• [Try it]:
This exercise calls for the listing to be set down exactly.

• [Data provided]:
First-principles data

According to r2SCAN+U+rVV10, K2MnInCl6 [P-1, no. 2] has an electrons per atom (filled shells, In 5p) of 1.1, an electrons per atom (filled shells, Cl 3p) of 5.6 and a band centre from the valence band top (filled shells, Cl 3p) of -3.19 eV.

According to DFT (r2SCAN), EuAl2S4 [Cccm] has an electrons per atom (filled shells, Eu 5d) of 1.2, an electrons per atom (filled shells, Eu 4f) of 7.0, a band centre from the valence band top (filled shells, Eu 4f) of -0.06 eV, an electrons per atom (filled shells, Al 3p) of 1.6, an electrons per atom (filled shells, S 3p) of 4.7 and a band centre from the valence band top (filled shells, S 3p) of -4.50 eV.

At the DFT (r2SCAN) level, HfFeRh4Zn2 [P4/mmm, no. 123] shows an electrons per atom (filled shells, Hf 5d) of 3.0, a band centre from the Fermi level (filled shells, Hf 5d) of -3.11 eV, an electrons per atom (filled shells, Fe 3d) of 6.4, a band centre from the Fermi level (filled shells, Fe 3d) of -3.66 eV, an electrons per atom (filled shells, Rh 4d) of 8.5 and a band centre from the Fermi level (filled shells, Rh 4d) of -2.55 eV.

At the DFT (r2SCAN) level, La2Mg3SiP6 [Pnma, no. 62] shows an electrons per atom (filled shells, La 5d) of 2.1, an electrons per atom (filled shells, La 4f) of 0.2, a band centre from the valence band top (filled shells, La 4f) of -1.40 eV, an electrons per atom (filled shells, Si 3p) of 2.4, an electrons per atom (filled shells, P 3p) of 4.2 and a band centre from the valence band top (filled shells, P 3p) of -2.37 eV.

At the DFT (r2SCAN) level, TiMnCu4In2 [P4/mmm, no. 123] shows an electrons per atom (filled shells, In 5s) of 1.3, a band centre from the Fermi level (filled shells, In 5s) of -6.78 eV, an electrons per atom (filled shells, In 5p) of 3.0 and a band centre from the Fermi level (filled shells, In 5p) of -3.45 eV.

According to r2SCAN+rVV10, La4Bi2SbSe [P2/m] has an electrons per atom (filled shells, La 5d) of 2.0, an electrons per atom (filled shells, La 4f) of 0.2, a band centre from the Fermi level (filled shells, La 4f) of -1.86 eV, an electrons per atom (filled shells, Bi 6s) of 1.6, a band centre from the Fermi level (filled shells, Bi 6s) of -10.72 eV and an electrons per atom (filled shells, Bi 6p) of 3.7.

According to r2SCAN+rVV10, C17H13AgClN3S [P-1, no. 2] has an electrons per atom (filled shells, H 1s) of 0.7, a band centre from the valence band top (filled shells, H 1s) of -6.15 eV, an electrons per atom (filled shells, S 3p) of 3.8, a band centre from the valence band top (filled shells, S 3p) of -4.07 eV, an electrons per atom (filled shells, Cl 3p) of 5.7 and a band centre from the valence band top (filled shells, Cl 3p) of -1.99 eV.

According to r2SCAN+rVV10, C8H8F4I2N2 [P21/c, no. 14] has an electrons per atom (filled shells, C 2p) of 2.6, a band centre from the valence band top (filled shells, C 2p) of -4.75 eV, an electrons per atom (filled shells, H 1s) of 0.7, a band centre from the valence band top (filled shells, H 1s) of -4.57 eV, an electrons per atom (filled shells, N 2p) of 3.6 and a band centre from the valence band top (filled shells, N 2p) of -2.51 eV.

At the DFT (r2SCAN) level, Sr2Ag2Au4Al [I4/mmm, no. 139] shows an electrons per atom (filled shells, Ag 4d) of 9.9, a band centre from the Fermi level (filled shells, Ag 4d) of -5.06 eV, an electrons per atom (filled shells, Au 5d) of 9.8, a band centre from the Fermi level (filled shells, Au 5d) of -4.68 eV, an electrons per atom (filled shells, Al 3p) of 2.7 and a band centre from the Fermi level (filled shells, Al 3p) of -3.25 eV.

At the DFT (r2SCAN) level, La2Mg3Ga2 [C2/m, no. 12] shows an electrons per atom (filled shells, La 5d) of 2.4, a band centre from the Fermi level (filled shells, La 5d) of -1.47 eV, an electrons per atom (filled shells, La 4f) of 0.1, a band centre from the Fermi level (filled shells, La 4f) of -1.03 eV, an electrons per atom (filled shells, Ga 4s) of 1.3 and a band centre from the Fermi level (filled shells, Ga 4s) of -6.11 eV.

According to r2SCAN+rVV10, C12H11NO3S2 [P-1] has an electrons per atom (filled shells, N 2p) of 2.9, a band centre from the valence band top (filled shells, N 2p) of -5.85 eV, an electrons per atom (filled shells, S 3p) of 3.8 and a band centre from the valence band top (filled shells, S 3p) of -2.79 eV.

According to DFT (r2SCAN), Y4Pd2O [I4/mmm, no. 139] has an electrons per atom (filled shells, Y 4d) of 1.9, a band centre from the Fermi level (filled shells, Y 4d) of -1.99 eV, an electrons per atom (filled shells, Pd 4d) of 9.2, a band centre from the Fermi level (filled shells, Pd 4d) of -3.39 eV, an electrons per atom (filled shells, O 2p) of 4.9 and a band centre from the Fermi level (filled shells, O 2p) of -5.94 eV.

• [Answer to this problem]:
First-principles data

According to r2SCAN+U+rVV10, K2MnInCl6 [P-1, no. 2] has an electrons per atom (filled shells, In 5p) of 1.1, an electrons per atom (filled shells, Cl 3p) of 5.6 and a band centre from the valence band top (filled shells, Cl 3p) of -3.19 eV.

According to DFT (r2SCAN), EuAl2S4 [Cccm] has an electrons per atom (filled shells, Eu 5d) of 1.2, an electrons per atom (filled shells, Eu 4f) of 7.0, a band centre from the valence band top (filled shells, Eu 4f) of -0.06 eV, an electrons per atom (filled shells, Al 3p) of 1.6, an electrons per atom (filled shells, S 3p) of 4.7 and a band centre from the valence band top (filled shells, S 3p) of -4.50 eV.

At the DFT (r2SCAN) level, HfFeRh4Zn2 [P4/mmm, no. 123] shows an electrons per atom (filled shells, Hf 5d) of 3.0, a band centre from the Fermi level (filled shells, Hf 5d) of -3.11 eV, an electrons per atom (filled shells, Fe 3d) of 6.4, a band centre from the Fermi level (filled shells, Fe 3d) of -3.66 eV, an electrons per atom (filled shells, Rh 4d) of 8.5 and a band centre from the Fermi level (filled shells, Rh 4d) of -2.55 eV.

At the DFT (r2SCAN) level, La2Mg3SiP6 [Pnma, no. 62] shows an electrons per atom (filled shells, La 5d) of 2.1, an electrons per atom (filled shells, La 4f) of 0.2, a band centre from the valence band top (filled shells, La 4f) of -1.40 eV, an electrons per atom (filled shells, Si 3p) of 2.4, an electrons per atom (filled shells, P 3p) of 4.2 and a band centre from the valence band top (filled shells, P 3p) of -2.37 eV.

At the DFT (r2SCAN) level, TiMnCu4In2 [P4/mmm, no. 123] shows an electrons per atom (filled shells, In 5s) of 1.3, a band centre from the Fermi level (filled shells, In 5s) of -6.78 eV, an electrons per atom (filled shells, In 5p) of 3.0 and a band centre from the Fermi level (filled shells, In 5p) of -3.45 eV.

According to r2SCAN+rVV10, La4Bi2SbSe [P2/m] has an electrons per atom (filled shells, La 5d) of 2.0, an electrons per atom (filled shells, La 4f) of 0.2, a band centre from the Fermi level (filled shells, La 4f) of -1.86 eV, an electrons per atom (filled shells, Bi 6s) of 1.6, a band centre from the Fermi level (filled shells, Bi 6s) of -10.72 eV and an electrons per atom (filled shells, Bi 6p) of 3.7.

According to r2SCAN+rVV10, C17H13AgClN3S [P-1, no. 2] has an electrons per atom (filled shells, H 1s) of 0.7, a band centre from the valence band top (filled shells, H 1s) of -6.15 eV, an electrons per atom (filled shells, S 3p) of 3.8, a band centre from the valence band top (filled shells, S 3p) of -4.07 eV, an electrons per atom (filled shells, Cl 3p) of 5.7 and a band centre from the valence band top (filled shells, Cl 3p) of -1.99 eV.

According to r2SCAN+rVV10, C8H8F4I2N2 [P21/c, no. 14] has an electrons per atom (filled shells, C 2p) of 2.6, a band centre from the valence band top (filled shells, C 2p) of -4.75 eV, an electrons per atom (filled shells, H 1s) of 0.7, a band centre from the valence band top (filled shells, H 1s) of -4.57 eV, an electrons per atom (filled shells, N 2p) of 3.6 and a band centre from the valence band top (filled shells, N 2p) of -2.51 eV.

At the DFT (r2SCAN) level, Sr2Ag2Au4Al [I4/mmm, no. 139] shows an electrons per atom (filled shells, Ag 4d) of 9.9, a band centre from the Fermi level (filled shells, Ag 4d) of -5.06 eV, an electrons per atom (filled shells, Au 5d) of 9.8, a band centre from the Fermi level (filled shells, Au 5d) of -4.68 eV, an electrons per atom (filled shells, Al 3p) of 2.7 and a band centre from the Fermi level (filled shells, Al 3p) of -3.25 eV.

At the DFT (r2SCAN) level, La2Mg3Ga2 [C2/m, no. 12] shows an electrons per atom (filled shells, La 5d) of 2.4, a band centre from the Fermi level (filled shells, La 5d) of -1.47 eV, an electrons per atom (filled shells, La 4f) of 0.1, a band centre from the Fermi level (filled shells, La 4f) of -1.03 eV, an electrons per atom (filled shells, Ga 4s) of 1.3 and a band centre from the Fermi level (filled shells, Ga 4s) of -6.11 eV.

According to r2SCAN+rVV10, C12H11NO3S2 [P-1] has an electrons per atom (filled shells, N 2p) of 2.9, a band centre from the valence band top (filled shells, N 2p) of -5.85 eV, an electrons per atom (filled shells, S 3p) of 3.8 and a band centre from the valence band top (filled shells, S 3p) of -2.79 eV.

According to DFT (r2SCAN), Y4Pd2O [I4/mmm, no. 139] has an electrons per atom (filled shells, Y 4d) of 1.9, a band centre from the Fermi level (filled shells, Y 4d) of -1.99 eV, an electrons per atom (filled shells, Pd 4d) of 9.2, a band centre from the Fermi level (filled shells, Pd 4d) of -3.39 eV, an electrons per atom (filled shells, O 2p) of 4.9 and a band centre from the Fermi level (filled shells, O 2p) of -5.94 eV.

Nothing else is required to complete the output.